_Problem_
Using the listing below, print exactly everything from the line with "estimated bandgap: 2.88 eV" down to the line with "estimated bandgap: 1.24 eV", both included, and nothing more.

_Records for this exercise_
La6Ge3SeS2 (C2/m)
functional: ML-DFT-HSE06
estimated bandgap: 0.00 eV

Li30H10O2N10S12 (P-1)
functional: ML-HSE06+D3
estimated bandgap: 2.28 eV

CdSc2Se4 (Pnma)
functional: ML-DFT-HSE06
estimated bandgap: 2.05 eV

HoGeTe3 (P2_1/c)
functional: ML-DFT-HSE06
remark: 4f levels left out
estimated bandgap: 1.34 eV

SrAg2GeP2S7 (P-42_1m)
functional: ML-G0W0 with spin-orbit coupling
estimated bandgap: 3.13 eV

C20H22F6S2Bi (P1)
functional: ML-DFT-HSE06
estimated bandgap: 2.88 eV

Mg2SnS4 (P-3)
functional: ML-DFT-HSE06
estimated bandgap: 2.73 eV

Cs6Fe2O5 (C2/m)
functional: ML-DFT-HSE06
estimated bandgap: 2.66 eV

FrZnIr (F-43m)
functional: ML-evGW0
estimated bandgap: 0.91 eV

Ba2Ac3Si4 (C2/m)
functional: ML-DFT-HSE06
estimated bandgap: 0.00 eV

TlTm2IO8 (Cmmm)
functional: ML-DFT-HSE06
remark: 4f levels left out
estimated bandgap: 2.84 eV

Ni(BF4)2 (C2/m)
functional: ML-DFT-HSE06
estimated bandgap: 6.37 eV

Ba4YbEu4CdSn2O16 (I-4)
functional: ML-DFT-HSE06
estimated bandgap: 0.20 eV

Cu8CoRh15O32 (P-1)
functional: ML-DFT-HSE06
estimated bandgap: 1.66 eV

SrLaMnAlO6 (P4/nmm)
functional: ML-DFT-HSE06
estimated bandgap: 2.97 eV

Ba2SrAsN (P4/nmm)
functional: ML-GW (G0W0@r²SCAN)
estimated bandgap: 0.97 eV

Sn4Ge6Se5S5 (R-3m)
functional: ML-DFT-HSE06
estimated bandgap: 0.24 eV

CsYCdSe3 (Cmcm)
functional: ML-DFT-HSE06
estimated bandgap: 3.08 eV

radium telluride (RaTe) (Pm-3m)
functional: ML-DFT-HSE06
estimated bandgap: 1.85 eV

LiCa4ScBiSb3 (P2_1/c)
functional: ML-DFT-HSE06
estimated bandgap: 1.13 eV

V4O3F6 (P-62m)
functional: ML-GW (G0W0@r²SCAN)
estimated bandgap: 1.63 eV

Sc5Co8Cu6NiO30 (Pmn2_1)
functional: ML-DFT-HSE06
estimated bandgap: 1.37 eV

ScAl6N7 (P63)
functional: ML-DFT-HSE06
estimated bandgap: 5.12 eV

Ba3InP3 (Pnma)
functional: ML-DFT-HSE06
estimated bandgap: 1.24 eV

---

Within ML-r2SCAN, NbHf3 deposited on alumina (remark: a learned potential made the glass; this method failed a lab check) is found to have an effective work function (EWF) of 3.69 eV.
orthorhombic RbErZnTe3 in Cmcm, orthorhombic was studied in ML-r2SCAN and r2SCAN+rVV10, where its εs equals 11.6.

--

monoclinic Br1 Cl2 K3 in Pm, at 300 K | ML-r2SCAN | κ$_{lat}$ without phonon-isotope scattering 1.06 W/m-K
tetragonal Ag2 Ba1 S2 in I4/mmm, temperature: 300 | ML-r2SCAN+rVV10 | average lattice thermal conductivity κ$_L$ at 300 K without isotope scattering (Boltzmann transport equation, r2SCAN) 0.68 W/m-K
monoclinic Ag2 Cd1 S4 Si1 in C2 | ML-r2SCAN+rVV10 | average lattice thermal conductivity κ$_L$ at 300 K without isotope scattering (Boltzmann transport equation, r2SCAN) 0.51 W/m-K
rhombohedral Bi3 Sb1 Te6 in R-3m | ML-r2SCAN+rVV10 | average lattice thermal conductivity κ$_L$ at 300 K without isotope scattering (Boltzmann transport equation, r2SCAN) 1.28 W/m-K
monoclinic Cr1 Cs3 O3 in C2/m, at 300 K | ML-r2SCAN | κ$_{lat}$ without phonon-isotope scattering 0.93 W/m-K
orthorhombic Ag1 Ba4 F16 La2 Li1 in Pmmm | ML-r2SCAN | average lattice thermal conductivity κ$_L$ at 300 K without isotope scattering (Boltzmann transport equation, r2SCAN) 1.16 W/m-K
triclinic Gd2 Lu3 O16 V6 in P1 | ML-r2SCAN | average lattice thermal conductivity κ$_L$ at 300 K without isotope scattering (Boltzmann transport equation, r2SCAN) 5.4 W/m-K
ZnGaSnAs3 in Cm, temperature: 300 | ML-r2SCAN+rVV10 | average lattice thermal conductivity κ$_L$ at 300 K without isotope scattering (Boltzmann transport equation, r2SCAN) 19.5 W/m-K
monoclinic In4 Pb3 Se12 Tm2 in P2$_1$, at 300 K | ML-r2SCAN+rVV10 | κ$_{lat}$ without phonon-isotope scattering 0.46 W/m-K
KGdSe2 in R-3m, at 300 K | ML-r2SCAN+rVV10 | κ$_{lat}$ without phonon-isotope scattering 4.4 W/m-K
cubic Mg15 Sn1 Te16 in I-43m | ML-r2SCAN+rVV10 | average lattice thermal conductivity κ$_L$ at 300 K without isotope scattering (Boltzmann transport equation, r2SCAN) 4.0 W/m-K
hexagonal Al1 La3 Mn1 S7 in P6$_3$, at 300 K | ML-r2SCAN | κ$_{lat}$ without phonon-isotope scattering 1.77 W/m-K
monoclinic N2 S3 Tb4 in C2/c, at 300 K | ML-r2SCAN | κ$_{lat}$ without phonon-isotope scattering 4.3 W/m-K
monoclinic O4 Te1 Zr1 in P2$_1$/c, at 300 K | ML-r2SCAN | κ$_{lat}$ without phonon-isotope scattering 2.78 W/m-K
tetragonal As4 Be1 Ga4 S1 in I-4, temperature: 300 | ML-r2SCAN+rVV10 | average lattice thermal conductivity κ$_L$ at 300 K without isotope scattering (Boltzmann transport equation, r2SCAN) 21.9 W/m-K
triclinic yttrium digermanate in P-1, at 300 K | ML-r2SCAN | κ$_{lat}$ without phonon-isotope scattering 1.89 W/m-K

_Answer section_
estimated bandgap: 2.88 eV

Mg2SnS4 (P-3)
functional: ML-DFT-HSE06
estimated bandgap: 2.73 eV

Cs6Fe2O5 (C2/m)
functional: ML-DFT-HSE06
estimated bandgap: 2.66 eV

FrZnIr (F-43m)
functional: ML-evGW0
estimated bandgap: 0.91 eV

Ba2Ac3Si4 (C2/m)
functional: ML-DFT-HSE06
estimated bandgap: 0.00 eV

TlTm2IO8 (Cmmm)
functional: ML-DFT-HSE06
remark: 4f levels left out
estimated bandgap: 2.84 eV

Ni(BF4)2 (C2/m)
functional: ML-DFT-HSE06
estimated bandgap: 6.37 eV

Ba4YbEu4CdSn2O16 (I-4)
functional: ML-DFT-HSE06
estimated bandgap: 0.20 eV

Cu8CoRh15O32 (P-1)
functional: ML-DFT-HSE06
estimated bandgap: 1.66 eV

SrLaMnAlO6 (P4/nmm)
functional: ML-DFT-HSE06
estimated bandgap: 2.97 eV

Ba2SrAsN (P4/nmm)
functional: ML-GW (G0W0@r²SCAN)
estimated bandgap: 0.97 eV

Sn4Ge6Se5S5 (R-3m)
functional: ML-DFT-HSE06
estimated bandgap: 0.24 eV

CsYCdSe3 (Cmcm)
functional: ML-DFT-HSE06
estimated bandgap: 3.08 eV

radium telluride (RaTe) (Pm-3m)
functional: ML-DFT-HSE06
estimated bandgap: 1.85 eV

LiCa4ScBiSb3 (P2_1/c)
functional: ML-DFT-HSE06
estimated bandgap: 1.13 eV

V4O3F6 (P-62m)
functional: ML-GW (G0W0@r²SCAN)
estimated bandgap: 1.63 eV

Sc5Co8Cu6NiO30 (Pmn2_1)
functional: ML-DFT-HSE06
estimated bandgap: 1.37 eV

ScAl6N7 (P63)
functional: ML-DFT-HSE06
estimated bandgap: 5.12 eV

Ba3InP3 (Pnma)
functional: ML-DFT-HSE06
estimated bandgap: 1.24 eV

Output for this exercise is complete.